If a line of the material contains "elemental", copy it.

== Segment start ==

r2SCAN + Boltzmann transport with a constant mean free path run on cubic Laves phase LuAl2 (Fd-3m, cubic), r2SCAN structure (remark: not checked against measurements) finished: Δρ_⊥/ρ_0 (orbital, averaged over three axes, Bλ = 100 T·nm) = 1.4 %, Δρ_⊥/ρ_0 (orbital, averaged over three axes, Bλ = 1000 T·nm) = 42 %, longitudinal orbital MR (three-axis average, field × mean free path = 100 T nm) = 1.0 %, longitudinal orbital MR (three-axis average, field × mean free path = 1000 T nm) = 26 %
B2GP-PLYP-D3(BJ)//ωB97X-D3(BJ) run on CaCl2 → CaCl + Cl (gas phase) (remark: not checked against measurements) finished: D_0 = 4.81 eV
r2SCAN run on amorphous In-Ga-Zn oxide (In:Ga:Zn = 1:1:2), O atom (bonded to 1 In and 3 Zn at 1.97 to 2.11 Å), defect-free, quenched sample 3 (remark: such values missed their lab check; a learned potential made the glass) finished: ¹⁷O C_Q = 3.19 MHz, asymmetry η_Q of the quadrupole coupling tensor = 0.34
ωB97M-V//PBE0-D3(BJ) run on gas-phase reaction GaH2(NEt2) → GaH2(NHEt) + C2H4 (remark: not checked against measurements) finished: reaction enthalpy at 298 K = 72.3 kJ mol⁻¹, ΔG (298 K, 1 bar) = 22 kJ mol⁻¹, ΔG (500 K, 1 bar) = -13 kJ mol⁻¹, ΔG (700 K, 1 bar) = -48 kJ mol⁻¹
B3LYP-D4/C-PCM run on second intermediate in the aqueous cleavage of the Si-O bond of Si(OH)3-OGa(OH)2(H2O) (a cluster model of a silicate of Ga) by acid hydrolysis with H3O⁺, 3 further explicit waters, etchant at 1 mol/L, associative path; at this point: adduct finished: internuclear distance of the scissile Si–O bond to the leaving group = 1.887 angstrom
r2SCAN run on underdense amorphous InGaZnO4 of density 5.24 g/cm³, O atom (bonded to 1 In and 2 Ga; 3.22 Å from the defect) at an O vacancy holding one H (charge -1; as H on metal; the missing O was bonded to 1 In, 1 Ga and 1 Zn; nearest metals Zn at 1.6 Å, Ga at 2.1 Å, In at 2.7 Å, In at 3.6 Å and In at 3.7 Å) (remark: not checked against measurements; a learned potential made the glass; metals trap two of the electrons, and in HSE06 such forms are almost never as stable as charge +1; includes a lasting rearrangement of the glass; without the cell's charged background, about 0.2 eV higher per unit of positive charge; with the core hole its sign may differ) finished: initial-state O 1s binding energy relative to the average for oxygen in the defect-free film = -0.41 eV, ΔE_B(O 1s, initial state) with respect to the same site in the defect-free cell = -0.58 eV
r2SCAN-D4//ωB97X-D3(BJ) run on gas-phase dissociative electron attachment e⁻ + c-C4H3F5 → C4H2F5 (SMILES FC1[CH]C(F)(F)C1(F)F) + H⁻, parent molecule: 1,1,2,2,3-pentafluorocyclobutane (remark: not checked against measurements) finished: thermochemical onset at 0 K = 3.47 eV
r2SCAN run on ruthenium (Ru) (P6_3/mmc, hexagonal), in shear on (10-10) along [-12-10], other stresses relaxed (remark: not checked against measurements; approximate; only a few wavevectors were tested) finished: Cauchy stress at the first lattice instability (soft-phonon type) = 20.0 GPa, engineering shear strain at which the crystal first becomes unstable = 11.5 %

formula	symmetry	system	theory	remark	result
Co<sub>2</sub>Hf<sub>3</sub>Si<sub>4</sub>	C2/m	-	DFT (PBEsol)	-	density of states within about 0.4 eV of the Fermi energy 0.563 states/eV per atom
InSb2O4Br	P4/mmm	neutral Sb-on-In antisite, 32-atom cell	DFT (r2SCAN)	-	mean outward displacement of first-shell atoms from the defect site 0.086 Å; maximum change in position of a host atom 0.086 Å
BaAu<sub>2</sub>AlSn	Cmme	point defect Ge<sub>Sn</sub>, 1 in 6	r²SCAN+SOC	-	density of states within about 0.4 eV of the Fermi energy 0.433 states/eV per atom
MgCu<sub>2</sub>SiSe<sub>4</sub>	I-42m	(100) surface, 8.5 Å film	DFT (r2SCAN)	doubtful: the cells may differ in a second way, such as a distortion that only some of them made, so their differences needn't come from the stated change	VBM depth below vacuum 5.5 eV
Pd<sub>5</sub>Ag	P4/mmm	neutral point defect O<sub>i</sub>, 54-atom cell, Pd-rich	r²SCAN+D3(BJ)	doubtful: it includes the strain energy of another functional's geometry	defect formation enthalpy ΔH<sub>f</sub> 0.7 eV
BaMg<sub>2</sub>FeH<sub>8</sub>	P-3m1	(10-10) surface, 3.9 Å film	HISS	-	computed direct band gap 4.425 eV
Pd<sub>2</sub>AgZn<sub>6</sub>	P-62m	(10-10) surface, 19.2 Å film	vdW-DF-C09	-	density of states within about 0.2 eV of the Fermi energy 0.319 states/eV per atom
FePd<sub>6</sub>Zn<sub>5</sub>	C2/m	-	optB88-vdW	-	density of states within about 0.4 eV of the Fermi energy 0.425 states/eV per atom; spin polarisation near the Fermi level -43.88 %; maximum atom-resolved spin moment 3.149 Bohr magnetons
NiNbP<sub>2</sub>	P6<sub>3</sub>/mmc	-	hybrid DFT (HSE06)	doubtful: it includes the strain energy of another functional's geometry	formation energy -0.8 eV per atom
BaSnTi2O6	P4mm	-	DFT (PBEsol)	-	lattice parameter along the a axis 3.879 Å; unit cell dimension c 8.459 Å
Sr<sub>10</sub>Bi<sub>4</sub>O<sub>3</sub>	I4/mmm	-	DFT (r2SCAN)	-	lattice parameter along the a axis 5.056 Å; unit cell dimension c 39.39 Å
Ti<sub>2</sub>Ru	Cmcm	(001) surface, 11.0 Å film	DFT (PBEsol)	-	workfunction 4.5 eV
FePt5	P4/mmm	-	DFT-LDA	-	net magnetic moment μ 0.5 μB/atom
Sc2AsSe	R-3m	(11-20) surface, 3.8 Å film	DFT (r2SCAN)	-	density of states within about 0.2 eV of the Fermi energy 0.719 states/eV per atom
Ca<sub>3</sub>La<sub>2</sub>	R-3m	-	BEEF-vdW	doubtful: it includes the strain energy of another functional's geometry	formation energy 0.0 eV per atom
MgHf<sub>2</sub>O<sub>5</sub>	Cmcm	(001) surface, 5.2 Å film	DFT (PBEsol)	-	surface formation energy 1.9 J m⁻²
First-principles data

[DFT-PBEsol] CoZn in Pmmn: lowest optical phonon at the zone centre (negative if imaginary) = 137.6 cm⁻¹
[DFT-PBEsol] TiWRu3Co3 in P-4m2, (100) plane strained biaxially by +1%: volume = 12.6 Å³ per atom
[DFT-PBEsol] Ag2InGaSeTe3 in P1, P1 configuration, 67% heteroatomic pairs (remark: doubtful: the gap is so narrow that the bands may be crossed or inverted): calculated band gap = 0.14 eV
[DFT-r2SCAN] Sc6MoO12 in R-3: density = 4.281 g/cm³, mean distance to the nearest neighbour = 1.996 Å, lattice constant a = 9.253 Å, lattice constant c = 8.752 Å, mean distance from the Sc site to its 6 nearest neighbours = 2.134 Å
[MACE-MPA-0 (machine-learned potential)] Y2Ni3SnGe4 in P-4m2: elastic constant C11 = 142.2 GPa, elastic constant C12 = 60.83 GPa, elastic constant C13 = 79.92 GPa, elastic constant C33 = 176.2 GPa, elastic constant C44 = -74.67 GPa
[DFT-r2SCAN] PbCdF4 in P4/mmm, at 20 GPa: electron effective mass = 0.44 electron masses
[PBEsol+DMFT] Fe5Pt3 in P4/mmm: calculated band gap = 0.00 eV
[DFT-PBEsol] Co2TiSi2 in I4/mmm: calculated band gap = 0.00 eV
[DFT-r2SCAN] Tb2O2S in I4/mmm (remark: doubtful): electron effective mass = 6.43 electron masses
[HSE12s] Pd4MnNi4 in I4/mmm: density of states within about 0.2 eV of the Fermi level = 0.237 states/eV per atom, spin polarisation near the Fermi level = -16.15 %, largest spin moment on one atom = 4.350 μB
[rev-vdW-DF2] Pt3PdTe8 in R-3m: formation energy = -0.31 eV per atom
[DFT-HSE06] SrSnTeO6 in P312: electron effective mass = 0.42 electron masses
[DFT-HSE06] Hf2ZnAl in Pmmm: bulk modulus = 110 GPa
[GLLB-SC] Mg2CdHgTe4 in I-4: electron effective mass = 0.16 electron masses
[MS-PBEl] Sc2O2Se in Immm: calculated band gap = 2.59 eV
[DFT-r2SCAN] LuCr2AlO6 in R3: bulk modulus = 215 GPa
[optB86b-vdW] C2N2Te4 in P2_1/c: hole mass (harmonic mean over directions) = 0.718 m_e
[r2SCANh] Cu2HgSnSSe3 in Cm, -1.5% strain along [001], no Poisson relaxation: calculated smallest direct gap = 0.380 eV
[DFT-r2SCAN] In2Al6AsPSb6 in Cm: volume = 28.7 Å³ per atom
[PET-OMat-S (machine-learned potential)] Mn4Co2GaSi in P-4m2, (001) plane strained biaxially by -1.2%: volume = 11.4 Å³ per atom
[DFT-r2SCAN] Mg6Te5Se in C2/m (remark: doubtful): hole mass (harmonic mean over directions) = 0.352 m_e
[DFT (LDA)] Au3AsSeS2 in Cm (remark: doubtful): density of states within about 0.2 eV of the Fermi level = 0.089 states/eV per atom
[DFT-PBEsol] Sr2Co2In in Immm, spins antiparallel between neighbouring (001) planes: magnetic moment = 0.00 μB per atom
[DFT-HSE06] CsRbK2Sr4Bi4 in I4mm, (001) plane strained biaxially by -1.6%: calculated smallest direct gap = 1.227 eV, hole mass (harmonic mean over directions) = 0.881 m_e, median energy of the optical transitions = 3.457 eV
crystal & symmetry & case & functional & result \\
\hline
In2S3 & - & sheet & PBEsol & average nearest-neighbor distance ⟨d$_{NN}$⟩ 2.472 Å; thickness between the outermost atoms 4.810 Å; cell parameter a 3.773 Å; average first-shell bond length around the In site 2.540 Å \\
ordered Cd$_{0.5}$Hg$_{0.5}$Te & P3m1 & +1.5% biaxial strain in (0001), no Poisson relaxation & PBEsol & average nearest-neighbor distance ⟨d$_{NN}$⟩ 2.845 Å; minimum distance from Cd to its nearest neighbors 2.843 Å; distance from Cd to its farthest first-shell neighbor 2.845 Å \\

Formula	Symmetry	System	Method	Result
Ta3AlC2	#194	N-on-C substitution (N_C), 1-in-16 replacement	DFT-r2SCAN	density of states within about 0.4 eV of the Fermi level 0.195 states/eV per atom
FeSb3	Im-3	neutral Fe vacancy, 32-atom cell	DFT-PBE	density of states within about 0.4 eV of the Fermi level 0.719 states/eV per atom; spin polarisation near the Fermi level -44.59 %; net spin moment of the cell 4.846 μB; largest spin moment on one atom 1.010 μB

According to DFT (r2SCAN), CaPb₄Se₃S₂ (Cm) has a cell volume per atom of 27.8 Å³/atom. According to r²SCAN+D3(BJ)-ATM, scheelite-type lanthanum arsenate has a cell volume per atom of 13.2 Å³/atom. According to hybrid DFT (HSE06), Sr₃AuN (Pm3̄m) has a density of states within about 0.2 eV of the Fermi energy of 0.447 states/eV per atom, a Hill shear modulus of 23.45 GPa, a modulus of elasticity (Hill average) of 59.52 GPa, a c11 of 83.48 GPa, a c12 of 22.64 GPa and a c44 of 19.69 GPa. According to rSCAN, W2CuAl5 (P4/mmm) has a density of states within about 0.2 eV of the Fermi energy of 0.095 states/eV per atom. At the DFT (r2SCAN) level, Ga₆As₅N (P31m) shows a formation energy per atom of -0.39 eV atom⁻¹. At the DFT (r2SCAN) level, InAlS2 (C2/c) shows a minimum optical phonon frequency ω_min at the Γ point (imaginary modes negative) of 33.52 1/cm. At the DFT-LDA level, LaYMo₂N₆ (Amm2) (-2.25% biaxial strain in (010), no Poisson relaxation) shows a computed electronic band gap of 0.72 eV. At the DFT (PBEsol) level, BaSr₅Ni₂O₈ (C2) shows a bulk modulus K of 90 GPa. At the hybrid DFT (HSE06) level, tetragonal strontium carbide (I4/mmm) (+2.4% biaxial strain in (110), no Poisson relaxation) shows a computed electronic band gap of 3.09 eV. At the r²SCAN+rVV10 level, Rb₂Au₂Se₃S (Amm2) (remark: doubtful) shows a directionally averaged hole effective mass (harmonic mean) of 3.903 m0. At the PET-OMAD-S (machine-learned potential) level, Ca4NBiTe (Cmcm) (remark: without LO-TO splitting) shows a highest-frequency Γ mode without LO–TO splitting of 446 1/cm. At the r²SCAN+SOC level, Ca₂RuGaN (P4/mmm) shows a formation energy per atom of -0.58 eV atom⁻¹.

Compound & Space group & System & Theory & Remark & Result \\
\hline
Pb2CdSn2S5 & R-3m & - & SevenNet-l3i5 (machine-learned potential) & - & ΔE_f -0.5 eV/atom \\
EuPtGe (001) & P213, No. 198 & t_film = 9.7 Å & DFT-r2SCAN & - & total magnetic moment per atom 2.3 μ_B/atom \\
Cs4HCl2Br & P2/m, No. 10 & neutral Cs vacancy (V_{Cs}) (next to 1 Br, 3 Cl and 2 H), 32-atom supercell, elemental reference states & DFT-r2SCAN & - & energy of formation 3.4 eV \\
LaCrOSe2 & C2/m, No. 12 & Cr-site Sn (Sn_{Cr}) (12-fold site), 1 of 6 replaced & DFT-r2SCAN & doubtful: it includes the strain energy of another functional's geometry & energy of substitution 2.2 eV \\
Hf2ZrNi4Sb4 & I-42m & Co substituting for Ni, 1 in 16 & DFT-r2SCAN & - & a-axis length 6.054 Å; c-axis lattice parameter 11.95 Å; average distance from the impurity site to the 7 nearest atoms 2.624 Å; ΔV/V (per-atom volumes) 0.055 % \\
SrRh2Zn2 & Fmmm, No. 69 & Zn-site In (In_{Zn}) (5-fold site), 1 of 12 replaced & DFT-r2SCAN & - & energy of substitution -0.4 eV \\
1T-titanium diselenide & - & Ti-site Y (Y_{Ti}), 1 of 9 replaced & r2SCAN+D3(BJ) & - & energy of substitution -0.6 eV \\
B2NAs & C2 & sheet, 2 layers & r2SCAN+D3(BJ) & - & nearest-neighbor distance averaged over all atoms 1.589 Å; out-of-plane distance between the outermost atoms 6.687 Å; average spacing between adjacent layers 4.522 Å \\
CaCu11Si & P-1, No. 2 & neutral H in an interstitial position (H_{i}), 26-atom supercell, elemental reference states & r2SCAN+D3(BJ) & - & energy of formation -0.1 eV \\
Hf4RuRh3 (100) & I4/mmm, No. 139 & t_film = 9.0 Å & HISS & doubtful: it includes the strain energy of another functional's geometry & surface energy σ 1.8 J m⁻² \\
Mg2Ga (10-10) & P-62m, No. 189 & t_film = 18.7 Å & DFT-r2SCAN & - & density of states within about 0.2 eV of the Fermi energy 0.367 states/eV per atom \\
HfTi2N2 (010) & Immm, No. 71 & t_film = 8.2 Å & DFT-r2SCAN & - & electron work function 3.1 eV \\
Within r2SCAN, the (100) surface of BaPd2SnSb in P4/nmm (7.0 Å film) is found to have an average nearest-neighbor distance ⟨d$_{NN}$⟩ of 2.815 Å, a slab thickness between the outermost nuclei of 4.981 Å and a minimum distance between any two atoms of 2.586 Å.
Within HSE06, the (100) surface plane of InAl$_4$P$_4$As in Imm2, no. 44 (7.9 Å thick film) is found to have an average nearest-neighbor distance ⟨d$_{NN}$⟩ of 2.366 Å, a slab thickness between the outermost nuclei of 6.767 Å and a minimum distance between any two atoms of 2.327 Å.
Within PBEsol, the (001) surface plane of PtAu in P4/nmm, no. 129 (8.1 Å thick film) is found to have an average nearest-neighbor distance ⟨d$_{NN}$⟩ of 2.783 Å, a slab thickness between the outermost nuclei of 5.974 Å and a minimum distance between any two atoms of 2.764 Å.
Within r2SCAN, the (010) surface plane of Sr$_2$ZnAl$_3$ in Cm, no. 8 (4.7 Å thick film) is found to have an average nearest-neighbor distance ⟨d$_{NN}$⟩ of 2.844 Å, a slab thickness between the outermost nuclei of 3.064 Å and a minimum distance between any two atoms of 2.578 Å.
Within HSE06, the (100) surface of In3Al2Sb5 in I-4m2 (4.5 Å film) is found to have an average nearest-neighbor distance ⟨d$_{NN}$⟩ of 2.705 Å, a slab thickness between the outermost nuclei of 3.317 Å and a minimum distance between any two atoms of 2.608 Å.
Within r2SCAN, the (11-20) surface of IrCo2Ni in P-6m2 (3.9 Å film) is found to have an average nearest-neighbor distance ⟨d$_{NN}$⟩ of 2.364 Å, a slab thickness between the outermost nuclei of 2.629 Å and a minimum distance between any two atoms of 2.261 Å.
The (11$\bar{2}$0) surface plane of Co$_2$AuCuSn$_4$ in P$\bar{3}$m1, no. 164 (10.1 Å thick film) was studied in r2SCAN, where its average nearest-neighbor distance ⟨d$_{NN}$⟩ equals 2.551 Å, its slab thickness between the outermost nuclei equals 8.165 Å and its minimum distance between any two atoms equals 2.489 Å.
Within r2SCAN, the (11$\bar{2}$0) surface plane of CdInSbS in R3m, no. 160 (6.6 Å thick film) is found to have an average nearest-neighbor distance ⟨d$_{NN}$⟩ of 2.589 Å, a slab thickness between the outermost nuclei of 5.254 Å and a minimum distance between any two atoms of 2.466 Å.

== Segment end ==

● **Task result**:
Cs4HCl2Br & P2/m, No. 10 & neutral Cs vacancy (V_{Cs}) (next to 1 Br, 3 Cl and 2 H), 32-atom supercell, elemental reference states & DFT-r2SCAN & - & energy of formation 3.4 eV \\
CaCu11Si & P-1, No. 2 & neutral H in an interstitial position (H_{i}), 26-atom supercell, elemental reference states & r2SCAN+D3(BJ) & - & energy of formation -0.1 eV \\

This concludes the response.